#### What is being asked
Begin with the line that holds "A: The formation energy is -1.67 eV/atom.". Write out every line from there to the end of the listing below, word for word.

#### Task material
First-principles data

Formula & Symmetry & Case & Method & Result \\
\hline
Li(C$_{2}$H$_{3}$N)(BF$_{4}$) & P2$_{1}$/c, No. 14 & - & Slack's formula on r2SCAN's elastic constants & lattice thermal conductivity at 300 K from the Slack model 0.199 W/m·K \\
SnInSb (01$\bar{1}$2) & P3m1, No. 156 & - & r2SCAN+rVV10 & specific surface energy 0.57 J/m^2 \\
Nb$_{6}$Mn$_{3}$O$_{11}$ & P$\bar{3}$m1, No. 164 & gap: HSE06, wavelength: 589, thickness: 500 & r2SCAN+U with independent particles and HSE06's gap, at long wavelengths & index of refraction n(λ → ∞) at the independent-particle level 2.87; IPA birefringence Δn(0) in the static limit 0.106 \\
KAg3Zn2 & Cmcm & - & r2SCAN, with independent particles & imaginary refractive index k of the film at 193 nm 1.20; film refractive index at 193 nm 0.86 \\
BiYO$_{4}$ & P2$_{1}$/c, No. 14 & - & r2SCANh & magnetic moment per atom 0.00 μB/atom \\
gamma-CuBr & - & - & DD-r2SCANH with spin-orbit coupling & DD-r2SCANH minimum direct gap minus fundamental gap 0.00 eV \\
KSbP$_{2}$S$_{6}$ & P2$_{1}$, No. 4 & - & DFT (r2SCAN) & magnetic moment per atom 0.00 μB/atom \\
Bi4Te5S & Cm & - & hybrid DFT (HSE06) & calculated smallest direct gap 0.85 eV \\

First-principles data

Q: What does optB86b-vdW give for two-layer PtSe₂ in antiparallel alignment with one layer translated half the way from AbC AcB to AbC BaC stacking (under +4% biaxial strain, stacking listed bottom to top, anions in uppercase) (remark: not checked against measurements; sensitive to the choice of valence shells)?
A: The energy difference relative to the AbC AcB stacking configuration is 35.23 meV per unit cell and the interlayer spacing d (between the facing atomic planes) is 2.815 Å.

Q: What does r2SCAN+rVV10 give for an antiparallel bilayer of PtSe2 on SnS2 with its upper layer shifted 7/12 of the cell's long diagonal from AbC CbA stacking (sites lettered from the bottom, anions in capitals, strained to a common lattice, AbC AcB is at 1/3) (remark: not checked against measurements)?
A: The energy difference relative to the AbC AcB stacking configuration is 18.40 meV per unit cell, the interlayer spacing d (between the facing atomic planes) is 3.172 Å and the potential step ΔV (upper minus lower vacuum) is -94.4 mV.

Task: estimate the HSE06-D3(BJ) on r2SCAN+rVV10 geometries result for an antiparallel PtS₂ homobilayer with the stacking sequence AbC CbA (under +2% biaxial strain, stacking listed bottom to top, anions in uppercase) (remark: not checked against measurements; sensitive to the layer spacing, which this method didn't relax).
Answer: energy difference relative to the AbC AcB stacking configuration 184.89 meV per unit cell

Q: What does r2SCAN+rVV10 give for an antiparallel bilayer of ZrSe2 with its upper layer shifted 5/12 of the cell's long diagonal from AbC CbA stacking (sites lettered from the bottom, anions in capitals, AbC AcB is at 1/3) (remark: not checked against measurements)?
A: The energy difference relative to the AbC AcB stacking configuration is 7.38 meV per unit cell, the interlayer spacing d (between the facing atomic planes) is 3.209 Å and the potential step ΔV (upper minus lower vacuum) is 44.0 mV.

Task: estimate the optB86b-vdW result for two-layer SnS₂ in antiparallel alignment with one layer translated half the way from AbC AcB to AbC BaC stacking (stacking order: bottom → top, anions: uppercase) (remark: not checked against measurements; sensitive to the choice of valence shells).
Answer: energy difference relative to the AbC AcB stacking configuration 18.84 meV per unit cell and interlayer spacing d (between the facing atomic planes) 3.090 Å

Task: estimate the r2SCAN+rVV10 result for two-layer HfSe₂ in antiparallel alignment with one layer translated half the way from AbC AcB to AbC BaC stacking (under -4% biaxial strain, stacking listed bottom to top, anions in uppercase) (remark: not checked against measurements).
Answer: energy difference relative to the AbC AcB stacking configuration 12.07 meV per unit cell and interlayer spacing d (between the facing atomic planes) 3.271 Å

Task: estimate the r2SCAN+rVV10 result for an antiparallel bilayer of PtSe2 on HfS2 in AbC CbA stacking (sites lettered from the bottom, anions in capitals, strained to a common lattice) (remark: not checked against measurements).
Answer: energy difference relative to the AbC AcB stacking configuration 75.23 meV per unit cell, interlayer spacing d (between the facing atomic planes) 3.693 Å and potential step ΔV (upper minus lower vacuum) 113.6 mV

Task: estimate the optB86b-vdW result for two-layer SnSe₂ in antiparallel alignment with one layer translated half the way from AbC AcB to AbC BaC stacking (stacking order: bottom → top, anions: uppercase) (remark: not checked against measurements; sensitive to the choice of valence shells).
Answer: energy difference relative to the AbC AcB stacking configuration 25.27 meV per unit cell and interlayer spacing d (between the facing atomic planes) 3.073 Å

Q: What does r2SCAN+rVV10 give for Zr3S2Se4 [P-3m1]?
A: The formation energy is -1.67 eV/atom.

Q: What does RPA@r2SCAN give for TaRh [Cmcm] (remark: doubtful: it includes the strain energy of another functional's geometry)?
A: The formation energy is -0.45 eV/atom.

#### Response for this exercise
A: The formation energy is -1.67 eV/atom.

Q: What does RPA@r2SCAN give for TaRh [Cmcm] (remark: doubtful: it includes the strain energy of another functional's geometry)?
A: The formation energy is -0.45 eV/atom.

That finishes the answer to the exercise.